§ **ABOUT THIS TASK**
Every entry is to be written out word for word.

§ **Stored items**
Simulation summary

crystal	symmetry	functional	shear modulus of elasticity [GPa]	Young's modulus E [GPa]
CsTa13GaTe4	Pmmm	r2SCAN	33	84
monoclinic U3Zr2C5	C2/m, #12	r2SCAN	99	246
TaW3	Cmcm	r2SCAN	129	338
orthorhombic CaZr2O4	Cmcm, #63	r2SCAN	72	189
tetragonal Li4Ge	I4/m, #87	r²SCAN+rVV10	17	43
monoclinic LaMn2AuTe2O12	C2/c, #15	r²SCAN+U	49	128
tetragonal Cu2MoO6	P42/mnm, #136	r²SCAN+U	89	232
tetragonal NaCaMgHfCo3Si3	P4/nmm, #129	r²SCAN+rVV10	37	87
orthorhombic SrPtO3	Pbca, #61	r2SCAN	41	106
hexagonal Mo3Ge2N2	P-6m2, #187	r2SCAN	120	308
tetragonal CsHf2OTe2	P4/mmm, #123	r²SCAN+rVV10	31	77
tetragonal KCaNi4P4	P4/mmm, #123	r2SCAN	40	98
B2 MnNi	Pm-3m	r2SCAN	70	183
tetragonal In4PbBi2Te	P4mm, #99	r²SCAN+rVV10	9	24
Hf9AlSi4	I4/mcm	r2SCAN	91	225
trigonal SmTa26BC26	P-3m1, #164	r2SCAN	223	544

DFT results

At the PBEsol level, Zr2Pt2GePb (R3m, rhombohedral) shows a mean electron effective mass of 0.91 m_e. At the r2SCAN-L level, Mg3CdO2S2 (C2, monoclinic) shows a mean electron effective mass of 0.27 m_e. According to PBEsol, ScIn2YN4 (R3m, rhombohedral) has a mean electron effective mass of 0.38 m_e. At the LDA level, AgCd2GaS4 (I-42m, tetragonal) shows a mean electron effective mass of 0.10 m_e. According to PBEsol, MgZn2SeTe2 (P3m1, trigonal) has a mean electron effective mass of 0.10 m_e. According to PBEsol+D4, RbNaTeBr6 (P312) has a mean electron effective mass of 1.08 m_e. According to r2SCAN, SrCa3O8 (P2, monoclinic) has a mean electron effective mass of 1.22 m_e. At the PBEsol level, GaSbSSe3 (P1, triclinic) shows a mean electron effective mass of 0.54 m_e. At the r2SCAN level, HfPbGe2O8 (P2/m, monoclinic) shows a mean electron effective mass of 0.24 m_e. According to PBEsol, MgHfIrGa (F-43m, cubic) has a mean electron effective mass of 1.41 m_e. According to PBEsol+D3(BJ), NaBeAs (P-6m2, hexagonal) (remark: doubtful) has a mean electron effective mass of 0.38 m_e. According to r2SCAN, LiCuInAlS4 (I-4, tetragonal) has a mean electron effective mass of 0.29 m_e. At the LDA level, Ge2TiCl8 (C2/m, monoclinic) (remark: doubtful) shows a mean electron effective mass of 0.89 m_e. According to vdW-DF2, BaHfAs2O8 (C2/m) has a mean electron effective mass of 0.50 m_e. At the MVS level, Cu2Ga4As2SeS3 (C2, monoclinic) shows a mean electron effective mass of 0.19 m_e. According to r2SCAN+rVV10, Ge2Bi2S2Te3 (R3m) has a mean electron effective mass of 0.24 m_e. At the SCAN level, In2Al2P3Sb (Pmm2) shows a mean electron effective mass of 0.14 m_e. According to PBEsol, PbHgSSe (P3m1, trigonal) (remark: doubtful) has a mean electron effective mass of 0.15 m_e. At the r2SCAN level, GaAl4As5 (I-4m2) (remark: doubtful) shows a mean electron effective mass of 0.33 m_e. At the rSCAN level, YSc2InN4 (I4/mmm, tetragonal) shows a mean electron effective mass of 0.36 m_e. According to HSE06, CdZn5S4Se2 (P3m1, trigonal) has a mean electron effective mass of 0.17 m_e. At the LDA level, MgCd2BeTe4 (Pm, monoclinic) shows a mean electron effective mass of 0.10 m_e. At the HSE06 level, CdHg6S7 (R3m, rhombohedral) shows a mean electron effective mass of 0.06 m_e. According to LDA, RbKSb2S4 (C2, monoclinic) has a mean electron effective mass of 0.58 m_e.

§ **EXERCISE RESPONSE**
Simulation summary

crystal	symmetry	functional	shear modulus of elasticity [GPa]	Young's modulus E [GPa]
CsTa13GaTe4	Pmmm	r2SCAN	33	84
monoclinic U3Zr2C5	C2/m, #12	r2SCAN	99	246
TaW3	Cmcm	r2SCAN	129	338
orthorhombic CaZr2O4	Cmcm, #63	r2SCAN	72	189
tetragonal Li4Ge	I4/m, #87	r²SCAN+rVV10	17	43
monoclinic LaMn2AuTe2O12	C2/c, #15	r²SCAN+U	49	128
tetragonal Cu2MoO6	P42/mnm, #136	r²SCAN+U	89	232
tetragonal NaCaMgHfCo3Si3	P4/nmm, #129	r²SCAN+rVV10	37	87
orthorhombic SrPtO3	Pbca, #61	r2SCAN	41	106
hexagonal Mo3Ge2N2	P-6m2, #187	r2SCAN	120	308
tetragonal CsHf2OTe2	P4/mmm, #123	r²SCAN+rVV10	31	77
tetragonal KCaNi4P4	P4/mmm, #123	r2SCAN	40	98
B2 MnNi	Pm-3m	r2SCAN	70	183
tetragonal In4PbBi2Te	P4mm, #99	r²SCAN+rVV10	9	24
Hf9AlSi4	I4/mcm	r2SCAN	91	225
trigonal SmTa26BC26	P-3m1, #164	r2SCAN	223	544

DFT results

At the PBEsol level, Zr2Pt2GePb (R3m, rhombohedral) shows a mean electron effective mass of 0.91 m_e. At the r2SCAN-L level, Mg3CdO2S2 (C2, monoclinic) shows a mean electron effective mass of 0.27 m_e. According to PBEsol, ScIn2YN4 (R3m, rhombohedral) has a mean electron effective mass of 0.38 m_e. At the LDA level, AgCd2GaS4 (I-42m, tetragonal) shows a mean electron effective mass of 0.10 m_e. According to PBEsol, MgZn2SeTe2 (P3m1, trigonal) has a mean electron effective mass of 0.10 m_e. According to PBEsol+D4, RbNaTeBr6 (P312) has a mean electron effective mass of 1.08 m_e. According to r2SCAN, SrCa3O8 (P2, monoclinic) has a mean electron effective mass of 1.22 m_e. At the PBEsol level, GaSbSSe3 (P1, triclinic) shows a mean electron effective mass of 0.54 m_e. At the r2SCAN level, HfPbGe2O8 (P2/m, monoclinic) shows a mean electron effective mass of 0.24 m_e. According to PBEsol, MgHfIrGa (F-43m, cubic) has a mean electron effective mass of 1.41 m_e. According to PBEsol+D3(BJ), NaBeAs (P-6m2, hexagonal) (remark: doubtful) has a mean electron effective mass of 0.38 m_e. According to r2SCAN, LiCuInAlS4 (I-4, tetragonal) has a mean electron effective mass of 0.29 m_e. At the LDA level, Ge2TiCl8 (C2/m, monoclinic) (remark: doubtful) shows a mean electron effective mass of 0.89 m_e. According to vdW-DF2, BaHfAs2O8 (C2/m) has a mean electron effective mass of 0.50 m_e. At the MVS level, Cu2Ga4As2SeS3 (C2, monoclinic) shows a mean electron effective mass of 0.19 m_e. According to r2SCAN+rVV10, Ge2Bi2S2Te3 (R3m) has a mean electron effective mass of 0.24 m_e. At the SCAN level, In2Al2P3Sb (Pmm2) shows a mean electron effective mass of 0.14 m_e. According to PBEsol, PbHgSSe (P3m1, trigonal) (remark: doubtful) has a mean electron effective mass of 0.15 m_e. At the r2SCAN level, GaAl4As5 (I-4m2) (remark: doubtful) shows a mean electron effective mass of 0.33 m_e. At the rSCAN level, YSc2InN4 (I4/mmm, tetragonal) shows a mean electron effective mass of 0.36 m_e. According to HSE06, CdZn5S4Se2 (P3m1, trigonal) has a mean electron effective mass of 0.17 m_e. At the LDA level, MgCd2BeTe4 (Pm, monoclinic) shows a mean electron effective mass of 0.10 m_e. At the HSE06 level, CdHg6S7 (R3m, rhombohedral) shows a mean electron effective mass of 0.06 m_e. According to LDA, RbKSb2S4 (C2, monoclinic) has a mean electron effective mass of 0.58 m_e.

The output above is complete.